EXERCISE AIM >>
Everything in the data below is left aside except the lines from the one containing "O 4.819 3.566 17.069" through the one containing "O 0.028 5.969 11.067"; repeat those exactly.
[Start of section]
Relaxed structures from a DFT study of a free-standing (101) film of 7 cation layers cut from polar orthorhombic (Pca21) ZrO2; polar axis c, bare

They can include metastable forms, forms that only their symmetry keeps from distorting, and reference structures, such as a clean host or a free molecule. Many lattices were held, and may come from another functional. Learned potentials proposed many of the starting structures, and made any amorphous part.

A film (28 O and 14 Zr atoms), relaxed in r2SCAN+rVV10:
42
Lattice="5.0622 0 0 0 7.3253 0 0 0 26.1" pbc="T T F"
O 2.001 1.834 7.024
O 1.58 5.551 7.036
O 4.327 3.037 7.171
Zr 1.076 0.119 7.502
Zr 1.033 3.649 7.59
O 4.201 7.153 7.77
Zr 3.543 1.858 8.717
O 2.586 3.766 9.036
O 0.43 1.751 9.149
O 2.193 0.017 9.15
Zr 3.565 5.668 9.204
O 0.15 4.479 9.365
O 4.561 6.733 10.647
O 2.795 1.97 10.759
Zr 1.407 3.681 10.939
O 2.388 5.558 10.927
Zr 1.205 0.406 10.991
O 0.347 2.111 11.738
O 0.302 4.655 12.473
Zr 3.694 5.741 12.641
O 2.35 0.196 12.652
O 2.664 3.7 12.719
Zr 3.672 1.858 12.85
O 4.819 0.081 13.301
O 4.729 2.701 14.425
Zr 1.31 3.893 14.442
O 2.628 5.643 14.368
O 2.337 1.817 14.579
Zr 1.329 7.237 14.691
O 0.213 5.509 15.218
Zr 3.692 1.946 16.242
O 2.375 3.773 16.237
O 0.339 0.793 16.333
O 2.716 7.231 16.413
Zr 3.737 5.43 16.798
O 4.819 3.566 17.069
O 2.765 1.927 17.996
Zr 1.296 0.168 18.117
Zr 1.408 3.432 18.169
O 4.849 6.21 18.197
O 2.282 5.295 18.375
O 0.595 1.74 19.076

A film (28 O and 14 Zr atoms), relaxed in r2SCAN+rVV10:
42
Lattice="5.0622 0 0 0 7.3253 0 0 0 26.1" pbc="T T F"
O 1.949 5.841 6.998
O 4.584 2.756 7.287
O 1.983 2.005 7.706
Zr 1.084 0.097 7.758
Zr 0.942 4.088 7.75
O 4.732 5.762 7.842
Zr 3.567 2.266 8.975
O 2.39 4.203 9.239
O 4.761 0.584 9.281
O 2.217 7.247 9.427
O 4.944 3.817 9.622
Zr 3.744 5.814 9.572
O 2.611 2.21 10.93
O 0.028 5.977 11.072
Zr 1.311 3.863 11.245
Zr 1.236 0.332 11.282
O 2.551 5.584 11.447
O 0.183 2.023 11.587
O 2.53 0.436 12.885
O 0.029 4.169 12.936
Zr 3.788 2.077 13.006
Zr 3.802 5.733 13.09
O 0 0.049 13.221
O 2.498 3.64 13.158
O 2.339 5.783 14.508
O 5.023 2.23 14.655
Zr 1.292 0.147 14.829
Zr 1.216 3.942 14.851
O 2.478 1.846 15.032
O 4.974 5.597 15.168
Zr 3.835 2.005 16.525
O 2.64 3.998 16.478
O 0.287 0.557 16.676
O 2.805 7.226 16.803
O 0.13 3.61 16.862
Zr 4.017 5.553 17.121
Zr 1.432 0.39 18.341
O 2.849 2.048 18.255
Zr 1.578 3.728 18.349
O 0.534 5.806 18.395
O 2.996 5.064 18.808
O 0.571 1.972 19.102

A film (28 O and 14 Zr atoms), relaxed in r2SCAN+rVV10:
42
Lattice="5.0622 0 0 0 7.3253 0 0 0 26.1" pbc="T T F"
O 1.936 5.845 7.007
O 4.573 2.749 7.296
O 1.972 2.012 7.706
Zr 1.073 0.102 7.764
Zr 0.926 4.088 7.757
O 4.718 5.769 7.847
Zr 3.55 2.262 8.983
O 2.373 4.207 9.245
O 4.762 0.589 9.3
O 2.22 7.266 9.427
O 4.925 3.819 9.624
Zr 3.732 5.814 9.577
O 2.598 2.22 10.936
O 0.028 5.969 11.067
Zr 1.29 3.879 11.248
Zr 1.216 0.341 11.277
O 2.542 5.596 11.446
O 0.171 2.036 11.591
O 2.506 0.447 12.888
O 0.004 4.177 12.939
Zr 3.763 2.089 12.999
Zr 3.779 5.744 13.096
O 5.039 0.058 13.21
O 2.473 3.652 13.156
O 2.31 5.792 14.506
O 4.997 2.235 14.651
Zr 1.265 0.161 14.822
Zr 1.189 3.951 14.849
O 2.449 1.861 15.03
O 4.945 5.61 15.162
Zr 3.809 2.016 16.519
O 2.616 4.01 16.473
O 0.258 0.564 16.671
O 2.776 7.239 16.795
O 0.105 3.622 16.853
Zr 3.99 5.566 17.113
O 2.822 2.059 18.25
Zr 1.404 0.4 18.334
Zr 1.552 3.739 18.341
O 0.505 5.817 18.39
O 2.967 5.079 18.801
O 0.543 1.983 19.093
[End of section]
ANSWER FOR THE TASK >>
O 4.819 3.566 17.069
O 2.765 1.927 17.996
Zr 1.296 0.168 18.117
Zr 1.408 3.432 18.169
O 4.849 6.21 18.197
O 2.282 5.295 18.375
O 0.595 1.74 19.076

A film (28 O and 14 Zr atoms), relaxed in r2SCAN+rVV10:
42
Lattice="5.0622 0 0 0 7.3253 0 0 0 26.1" pbc="T T F"
O 1.949 5.841 6.998
O 4.584 2.756 7.287
O 1.983 2.005 7.706
Zr 1.084 0.097 7.758
Zr 0.942 4.088 7.75
O 4.732 5.762 7.842
Zr 3.567 2.266 8.975
O 2.39 4.203 9.239
O 4.761 0.584 9.281
O 2.217 7.247 9.427
O 4.944 3.817 9.622
Zr 3.744 5.814 9.572
O 2.611 2.21 10.93
O 0.028 5.977 11.072
Zr 1.311 3.863 11.245
Zr 1.236 0.332 11.282
O 2.551 5.584 11.447
O 0.183 2.023 11.587
O 2.53 0.436 12.885
O 0.029 4.169 12.936
Zr 3.788 2.077 13.006
Zr 3.802 5.733 13.09
O 0 0.049 13.221
O 2.498 3.64 13.158
O 2.339 5.783 14.508
O 5.023 2.23 14.655
Zr 1.292 0.147 14.829
Zr 1.216 3.942 14.851
O 2.478 1.846 15.032
O 4.974 5.597 15.168
Zr 3.835 2.005 16.525
O 2.64 3.998 16.478
O 0.287 0.557 16.676
O 2.805 7.226 16.803
O 0.13 3.61 16.862
Zr 4.017 5.553 17.121
Zr 1.432 0.39 18.341
O 2.849 2.048 18.255
Zr 1.578 3.728 18.349
O 0.534 5.806 18.395
O 2.996 5.064 18.808
O 0.571 1.972 19.102

A film (28 O and 14 Zr atoms), relaxed in r2SCAN+rVV10:
42
Lattice="5.0622 0 0 0 7.3253 0 0 0 26.1" pbc="T T F"
O 1.936 5.845 7.007
O 4.573 2.749 7.296
O 1.972 2.012 7.706
Zr 1.073 0.102 7.764
Zr 0.926 4.088 7.757
O 4.718 5.769 7.847
Zr 3.55 2.262 8.983
O 2.373 4.207 9.245
O 4.762 0.589 9.3
O 2.22 7.266 9.427
O 4.925 3.819 9.624
Zr 3.732 5.814 9.577
O 2.598 2.22 10.936
O 0.028 5.969 11.067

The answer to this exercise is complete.